◆ INSTRUCTIONS FOR THE TASK ◆
Of all the lines below, output only those starting at the one with "LaScP2 (lanthanum scandium" and ending at the one with "PbZn3Se4 & P-43m & HSE06 & - & -0.65 \\", both ends included, exactly as written.

**** SOURCE MATERIAL ****

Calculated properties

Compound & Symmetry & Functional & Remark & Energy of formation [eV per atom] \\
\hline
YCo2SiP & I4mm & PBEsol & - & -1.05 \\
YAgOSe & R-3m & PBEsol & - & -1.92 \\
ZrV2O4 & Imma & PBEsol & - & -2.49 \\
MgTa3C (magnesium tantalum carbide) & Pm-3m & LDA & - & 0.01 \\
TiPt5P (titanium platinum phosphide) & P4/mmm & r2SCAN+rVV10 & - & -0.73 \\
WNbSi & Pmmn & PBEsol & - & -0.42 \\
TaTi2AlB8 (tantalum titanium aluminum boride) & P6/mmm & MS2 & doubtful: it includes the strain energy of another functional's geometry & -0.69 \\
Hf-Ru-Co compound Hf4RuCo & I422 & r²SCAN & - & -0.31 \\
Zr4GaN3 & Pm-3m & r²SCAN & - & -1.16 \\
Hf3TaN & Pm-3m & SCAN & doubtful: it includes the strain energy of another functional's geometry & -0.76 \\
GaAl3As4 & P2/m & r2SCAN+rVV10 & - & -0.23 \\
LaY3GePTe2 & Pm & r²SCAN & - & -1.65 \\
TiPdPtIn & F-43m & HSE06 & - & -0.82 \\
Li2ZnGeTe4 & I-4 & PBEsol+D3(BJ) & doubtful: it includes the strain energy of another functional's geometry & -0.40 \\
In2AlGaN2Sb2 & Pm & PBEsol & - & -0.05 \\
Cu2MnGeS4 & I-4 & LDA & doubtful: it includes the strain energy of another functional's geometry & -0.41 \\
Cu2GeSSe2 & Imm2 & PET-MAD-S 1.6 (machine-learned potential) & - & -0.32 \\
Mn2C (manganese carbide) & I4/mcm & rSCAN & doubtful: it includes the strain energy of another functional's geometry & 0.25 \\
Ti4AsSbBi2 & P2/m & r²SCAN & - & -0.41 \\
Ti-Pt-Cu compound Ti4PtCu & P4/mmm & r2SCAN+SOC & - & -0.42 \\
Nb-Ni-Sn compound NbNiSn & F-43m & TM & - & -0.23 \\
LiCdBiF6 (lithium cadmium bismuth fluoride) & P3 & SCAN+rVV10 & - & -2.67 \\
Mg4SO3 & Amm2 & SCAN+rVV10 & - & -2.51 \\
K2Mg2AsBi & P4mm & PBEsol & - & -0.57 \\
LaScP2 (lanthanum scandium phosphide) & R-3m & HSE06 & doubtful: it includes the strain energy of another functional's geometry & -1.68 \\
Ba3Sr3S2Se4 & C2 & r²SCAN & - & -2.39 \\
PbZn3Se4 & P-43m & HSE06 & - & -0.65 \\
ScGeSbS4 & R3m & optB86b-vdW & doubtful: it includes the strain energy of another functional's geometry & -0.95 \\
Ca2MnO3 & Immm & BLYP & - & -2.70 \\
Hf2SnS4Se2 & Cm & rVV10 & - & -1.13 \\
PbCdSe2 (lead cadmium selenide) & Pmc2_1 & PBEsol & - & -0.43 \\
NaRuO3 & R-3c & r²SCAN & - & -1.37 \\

****

◆ OUTPUT FOR THIS EXERCISE ◆
LaScP2 (lanthanum scandium phosphide) & R-3m & HSE06 & doubtful: it includes the strain energy of another functional's geometry & -1.68 \\
Ba3Sr3S2Se4 & C2 & r²SCAN & - & -2.39 \\
PbZn3Se4 & P-43m & HSE06 & - & -0.65 \\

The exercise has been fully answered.